* **REQUIREMENT**: Please show all lines of the records that include "site".

══════════════════════════════

{"compound": "C2 Si1 Sn1", "space_group": "P3m1", "method": "PBEsol", "m_e* [m₀]": 0.42}
{"compound": "CuGaSi2O6", "space_group": "C2/c", "method": "PBEsol", "m_e* [m₀]": 0.63}
{"compound": "indium(III) phosphide", "space_group": "R-3m", "experimental value": "InP (F-43m): electron mass = 0.077 m_e (at Γ)", "method": "LDA", "remark": "doubtful: the gap is so narrow that the bands may be inverted", "m_e* [m₀]": 0.03}
{"compound": "caesium silver bismuth chloride double perovskite", "space_group": "Fm-3m", "system": "-1.2% biaxial strain in the (111) plane", "method": "GLLB-SC", "remark": "doubtful", "m_e* [m₀]": 0.38}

hybrid DFT (HSE06) gives a neutral S vacancy defect in Y8GeAs4S3 (R-3m, #166) (32-atom simulation cell, with respect to the elemental phases) (remark: doubtful: it includes the strain energy of another functional's geometry) a defect formation enthalpy ΔHf of 4.90 eV.
PET-OMAD-S (machine-learned potential) predicts that a neutral Mo vacancy defect (site 3 of 3) in WMo3S6Te2 (Pm, #6) (24-atom simulation cell, with respect to the elemental phases) (remark: doubtful: it includes the strain energy of another functional's geometry) has a defect formation enthalpy ΔHf of 5.35 eV.
DFT-PBEsol predicts that a neutral P-on-Rh antisite (4-fold site) in LaRh2P2 (I4/mmm, #139) (30-atom simulation cell, with respect to the elemental phases) has a defect formation enthalpy ΔHf of 1.40 eV.
MS1 predicts that a neutral Al vacancy defect in YSc3Al2N6 (P2/m, #10) (24-atom simulation cell, with respect to the elemental phases) (remark: doubtful: it includes the strain energy of another functional's geometry) has a defect formation enthalpy ΔHf of 6.05 eV.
DFT results

At the r2SCAN level, LaPtP in P6_3/mmc (at the lattice parameters of LaPtAs) shows a calculated band gap Eg of 0.00 eV.
According to PET-MAD-S 1.6 (machine-learned potential), Ba3Zn in P4/mmm has a Γ-point frequency of the computational cell's topmost phonon branch of 97.40 cm⁻¹.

Simulation summary

cubic NbRuTa₂ (space group Fm3̄m) | r2SCAN+SOC | theoretical energy gap: 0.00 eV
monoclinic Se₄Zr₃ (space group C2/m) | HSE | theoretical energy gap: 0.00 eV
monoclinic F₇SrTa(010) surface (space group P2₁/m), film thickness 10.8 Å | HSE12s | theoretical energy gap: 7.98 eV
orthorhombic B₂GaP₃(100) surface (space group Imm2), film thickness 5.1 Å | HSE | theoretical energy gap: 0.57 eV
Sc4AgZn5 (space group P4/mmm), (110) surface, 6.9 Å film | HSE | theoretical energy gap: 0.00 eV
ScLiHfSe4 (space group Imma) | BLYP | theoretical energy gap: 1.01 eV
CsPbI2Cl (space group Pmn21) | r²SCAN | theoretical energy gap: 3.11 eV
NbPd₂, slab model of the (010) surface, roughly 10 angstroms thick | HSE | theoretical energy gap: 0.00 eV
Cs2RbKCd4Sb2As2 (space group P1) | HSE | theoretical energy gap: 0.56 eV
hexagonal BTeZr₂ (space group P6₃/mmc) | HSE | theoretical energy gap: 0.00 eV
Ga2S2Te (space group C2/m) | rev-vdW-DF2 | theoretical energy gap: 0.00 eV
trigonal AuIn₂Pd(101̄0) surface (space group P3̄m1), film thickness 3.6 Å | r²SCAN | theoretical energy gap: 0.00 eV
rhombohedral AgAu₂Nb(112̄0) surface (space group R3m), film thickness 5.8 Å | HSE | theoretical energy gap: 0.00 eV
tetragonal SiTa₃ (space group I4̄) | r2SCAN+SOC | theoretical energy gap: 0.00 eV [experiment: SiTa3 (A15, Pm-3n): band gap 0 eV (a metal, no gap)]
orthorhombic CdO₂Rb₂(001) surface (space group Pbcn), film thickness 12.6 Å | r²SCAN | theoretical energy gap: 1.65 eV
RhPt (space group R-3m), (10-11) surface, 9.4 Å film | HSE | theoretical energy gap: 0.00 eV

══════════════════════════════

* **RESPONSE FOR THIS EXERCISE**:
PET-OMAD-S (machine-learned potential) predicts that a neutral Mo vacancy defect (site 3 of 3) in WMo3S6Te2 (Pm, #6) (24-atom simulation cell, with respect to the elemental phases) (remark: doubtful: it includes the strain energy of another functional's geometry) has a defect formation enthalpy ΔHf of 5.35 eV.
DFT-PBEsol predicts that a neutral P-on-Rh antisite (4-fold site) in LaRh2P2 (I4/mmm, #139) (30-atom simulation cell, with respect to the elemental phases) has a defect formation enthalpy ΔHf of 1.40 eV.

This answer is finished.